PROBLEM DETAILS:
Repeat the data below exactly. Include each line.

SUPPLIED INFORMATION:
----------------

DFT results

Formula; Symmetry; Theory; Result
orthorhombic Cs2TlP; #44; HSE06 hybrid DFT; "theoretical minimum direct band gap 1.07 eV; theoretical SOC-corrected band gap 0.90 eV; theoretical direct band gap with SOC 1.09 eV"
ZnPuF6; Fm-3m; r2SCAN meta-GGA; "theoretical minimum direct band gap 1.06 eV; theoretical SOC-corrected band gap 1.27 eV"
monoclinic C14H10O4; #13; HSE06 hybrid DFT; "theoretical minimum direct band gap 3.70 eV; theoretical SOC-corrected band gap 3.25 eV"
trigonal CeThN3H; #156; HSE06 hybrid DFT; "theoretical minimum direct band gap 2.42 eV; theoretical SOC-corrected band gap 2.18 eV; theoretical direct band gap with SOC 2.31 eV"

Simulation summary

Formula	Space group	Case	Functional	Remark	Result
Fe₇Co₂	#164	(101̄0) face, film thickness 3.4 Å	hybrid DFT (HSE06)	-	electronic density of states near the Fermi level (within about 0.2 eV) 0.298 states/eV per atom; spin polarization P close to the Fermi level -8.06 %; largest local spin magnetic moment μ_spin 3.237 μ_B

----------------

TASK SOLUTION:
DFT results

Formula; Symmetry; Theory; Result
orthorhombic Cs2TlP; #44; HSE06 hybrid DFT; "theoretical minimum direct band gap 1.07 eV; theoretical SOC-corrected band gap 0.90 eV; theoretical direct band gap with SOC 1.09 eV"
ZnPuF6; Fm-3m; r2SCAN meta-GGA; "theoretical minimum direct band gap 1.06 eV; theoretical SOC-corrected band gap 1.27 eV"
monoclinic C14H10O4; #13; HSE06 hybrid DFT; "theoretical minimum direct band gap 3.70 eV; theoretical SOC-corrected band gap 3.25 eV"
trigonal CeThN3H; #156; HSE06 hybrid DFT; "theoretical minimum direct band gap 2.42 eV; theoretical SOC-corrected band gap 2.18 eV; theoretical direct band gap with SOC 2.31 eV"

Simulation summary

Formula	Space group	Case	Functional	Remark	Result
Fe₇Co₂	#164	(101̄0) face, film thickness 3.4 Å	hybrid DFT (HSE06)	-	electronic density of states near the Fermi level (within about 0.2 eV) 0.298 states/eV per atom; spin polarization P close to the Fermi level -8.06 %; largest local spin magnetic moment μ_spin 3.237 μ_B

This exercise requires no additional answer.